__Required action__: Each line of the data below from the one holding "Approximate values from" to the one holding "We ran ML-DFT (r2SCAN) on GaSnTaO6", inclusive, is to be reproduced exactly; no other line belongs in the answer.

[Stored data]
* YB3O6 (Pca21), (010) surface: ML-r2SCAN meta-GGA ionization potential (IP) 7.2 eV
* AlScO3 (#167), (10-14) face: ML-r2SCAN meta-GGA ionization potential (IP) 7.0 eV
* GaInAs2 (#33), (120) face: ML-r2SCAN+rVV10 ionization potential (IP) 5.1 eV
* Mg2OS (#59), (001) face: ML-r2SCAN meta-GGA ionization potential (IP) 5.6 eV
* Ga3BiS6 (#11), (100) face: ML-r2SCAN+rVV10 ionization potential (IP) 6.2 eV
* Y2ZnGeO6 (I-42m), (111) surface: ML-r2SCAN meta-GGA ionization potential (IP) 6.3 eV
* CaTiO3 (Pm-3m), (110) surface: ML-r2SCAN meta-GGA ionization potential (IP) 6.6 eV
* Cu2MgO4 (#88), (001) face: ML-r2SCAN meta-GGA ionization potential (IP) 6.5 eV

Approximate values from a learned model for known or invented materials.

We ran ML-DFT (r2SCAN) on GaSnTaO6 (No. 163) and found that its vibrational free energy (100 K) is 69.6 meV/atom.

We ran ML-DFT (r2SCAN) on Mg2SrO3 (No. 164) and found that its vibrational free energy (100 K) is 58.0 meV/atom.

---

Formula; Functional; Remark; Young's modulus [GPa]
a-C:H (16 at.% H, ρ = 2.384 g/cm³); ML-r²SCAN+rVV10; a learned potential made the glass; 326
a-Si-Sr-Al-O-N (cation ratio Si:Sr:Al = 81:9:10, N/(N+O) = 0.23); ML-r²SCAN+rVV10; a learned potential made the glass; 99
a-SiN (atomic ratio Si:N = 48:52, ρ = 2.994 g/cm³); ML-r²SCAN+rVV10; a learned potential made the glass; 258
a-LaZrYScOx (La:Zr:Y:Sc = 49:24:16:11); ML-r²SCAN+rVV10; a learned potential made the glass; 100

__Finished task__:
Approximate values from a learned model for known or invented materials.

We ran ML-DFT (r2SCAN) on GaSnTaO6 (No. 163) and found that its vibrational free energy (100 K) is 69.6 meV/atom.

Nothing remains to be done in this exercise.